# Task directions
Set down exactly the lines below between the line holding "BaCuAs, P213, Te" and the line holding "Mg2GaTaN4, Pmn21, -, ML-G0W0", inclusive; no other line belongs in the answer.
▶
At the ML-r2SCAN+SOC level, Au2SrPS4 (I222, No. 23) shows a spin splitting of the valence band of 18.77 meV.
According to ML-r2SCAN meta-GGA, PdRh2Y2 (Immm, No. 71) has a vm of 2.17 km s⁻¹.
1. RbScO<sub>2</sub> (space group R-3m), interstitial Sc (Sc<sub>i</sub>), optimal growth conditions for forming the defect: ML-r2SCAN with HSE06 band edges (remark: further charges may be stable) defect formation energy with E<sub>F</sub> halfway between the VBM and CBM 4.2 eV
2. Mg<sub>2</sub>Cd<sub>3</sub>TeS<sub>4</sub> (space group I-4m2), F-on-S substitution (F<sub>S</sub>), optimal growth conditions for forming the defect: ML-r2SCAN+rVV10 with HSE06 band edges (remark: further charges may be stable) defect formation energy with E<sub>F</sub> halfway between the VBM and CBM 1.4 eV
3. CuSi<sub>2</sub>P<sub>3</sub> (space group Cc), Y-on-Cu substitution (Y<sub>Cu</sub>), optimal growth conditions for forming the defect: ML-r2SCAN with HSE06 band edges (remark: further charges may be stable) defect formation energy with E<sub>F</sub> halfway between the VBM and CBM 3.5 eV
4. La3BeScS7 (space group P63), Be vacancy, in the growth that favours it most: ML-r2SCAN with HSE06 band edges (remark: further charges may be stable) defect formation energy with E<sub>F</sub> halfway between the VBM and CBM 0.9 eV
5. copper germanium sulfide (space group Cc), Cu-on-Ge antisite defect (Cu<sub>Ge</sub>), optimal growth conditions for forming the defect: ML-r2SCAN with HSE06 band edges (remark: further charges may be stable) defect formation energy with E<sub>F</sub> halfway between the VBM and CBM 1.2 eV
6. strontium orthosilicate (space group P2<sub>1</sub>/c), In-on-Si substitution (In<sub>Si</sub>), optimal growth conditions for forming the defect: ML-r2SCAN with HSE06 band edges (remark: further charges may be stable) defect formation energy with E<sub>F</sub> halfway between the VBM and CBM 0.8 eV
7. SrZr<sub>4</sub>(NbO<sub>4</sub>)<sub>6</sub> (space group R-3), K interstitial (K<sub>i</sub>), optimal growth conditions for forming the defect: ML-r2SCAN with HSE06 band edges (remark: further charges may be stable) defect formation energy with E<sub>F</sub> halfway between the VBM and CBM 0.0 eV
8. MgSnAsP (space group I212121), interstitial Na: an ML model of the study of a defect (r2SCAN+rVV10, against HSE06's band edges) (remark: further charges may be stable) defect formation energy for a midgap Fermi level, minimized over the allowed atomic chemical potentials 0.9 eV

Compound, Symmetry, System, Method, Remark, Result
ML ZrS3 contacted by Au(100), -, -, ML-r2SCAN+rVV10 with HSE06 band edges, this method failed a lab check, n-type Schottky barrier 0.17 eV
LaNiScP2(112), P4/nmm, -, ML-RPBE, -, DFT-RPBE adsorption energy E_ads of O -1.44 eV
NaTe7W6Mn2, P4/mmm, -, ML-r2SCAN meta-GGA, -, estimated Eg 0.00 eV
Cs3CaBr5, I4/mcm, -, ML-r2SCAN+U+rVV10, -, me* 0.40 m0
a-As14Sb17Se69, -, -, ML-r2SCAN+rVV10, a learned potential made the glass, formation energy E_f -0.06 eV/atom
AlRhO3, C2/m, "neutral oxygen-site vacancy (V_O), oxygen-rich environment", ML-r2SCAN meta-GGA, -, formation energy E_f 3.83 eV
Si4ON4, P42/n, T = 300 K, ML-r2SCAN meta-GGA, -, phonon thermal conductivity of the isotopically pure crystal 82 W/(m K)
RbMg5Br11, C2/m, -, ML-r2SCAN+rVV10, -, hole effective mass mp* 2.62 m0
MgCdMnTe3, P3m1, -, ML-HSE06 hybrid DFT, -, estimated Eg 2.52 eV
Ba2SbTe, Pbcm, -, ML-DFT (PBEsol), -, formation energy -1.38 eV/atom
BPO3, P213, -, ML-HSE06 hybrid DFT, -, estimated Eg 6.77 eV
GaSb/In0.25Al0.75As0.375Sb0.625 on GaSb(001), -, -, ML-HSE06+SOC, this method failed a lab check, valence band offset ΔEv (positive if lower in the second layer) 0.50 eV
Tl3PO4, P63, -, ML-r2SCAN meta-GGA, -, ε∞ (r2SCAN) 4.24
"β-Al0.25In0.25Ga1.5O3/β-In0.25Ga1.75O3 interface, strained to β-Al0.5In0.5GaO3 (010)", -, -, an ML model of a dielectric-dependent hybrid+SOC, this method failed a lab check, conduction band offset ΔEc (positive if lower in the first layer) -0.20 eV
NaInSeS, I212121, "indium-site vacancy (V_In), in the growth limit that most favours this defect", ML-r2SCAN+rVV10 with HSE06 band edges, further charges may be stable, E_form (EF at midgap) 2.43 eV
Pd6Ta, P-31c, -, ML-r2SCAN+rVV10, -, incompressibility 205 GPa
amorphous Al5Co83Cr6Ni6 alloy, -, -, ML-r2SCAN meta-GGA, a learned potential made the glass, mass density (ρ) 8.44 g cm⁻³
R-3m LiCoO2(0001) on I-42d CuGaS2(101), -, -, ML-r2SCAN+rVV10 with HSE06 band edges, -, valence band offset ΔEv (positive if lower in the substrate) 0.01 eV
LuAl3O6, Pca21, -, ML-r2SCANh, -, estimated Eg 6.34 eV
Mg3Ga3Co2SiPt2, Pnma, -, ML-r2SCAN meta-GGA, -, formation energy -0.50 eV/atom
Ba2Pd4GeSb3, P-4m2, -, ML-r2SCAN meta-GGA, -, estimated Eg 0.00 eV
BaCuAs, P213, Te on As's site, "an ML model of the study of a defect (r2SCAN+rVV10, against HSE06's band edges, with one trapped carrier's self-interaction removed)", further charges may be stable, E_f(defect) at EF = (EV + EC)/2 for the most favorable chemical potentials 1.30 eV
Mg2GaTaN4, Pmn21, -, ML-G0W0 with spin-orbit coupling, -, estimated Eg 4.71 eV
RhTi, P63/mmc, (10-10) surface, ML-r2SCAN meta-GGA, -, sulfur adsorption energy calculated with the r²SCAN functional -2.90 eV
◀
# Answer for this exercise
BaCuAs, P213, Te on As's site, "an ML model of the study of a defect (r2SCAN+rVV10, against HSE06's band edges, with one trapped carrier's self-interaction removed)", further charges may be stable, E_f(defect) at EF = (EV + EC)/2 for the most favorable chemical potentials 1.30 eV
Mg2GaTaN4, Pmn21, -, ML-G0W0 with spin-orbit coupling, -, estimated Eg 4.71 eV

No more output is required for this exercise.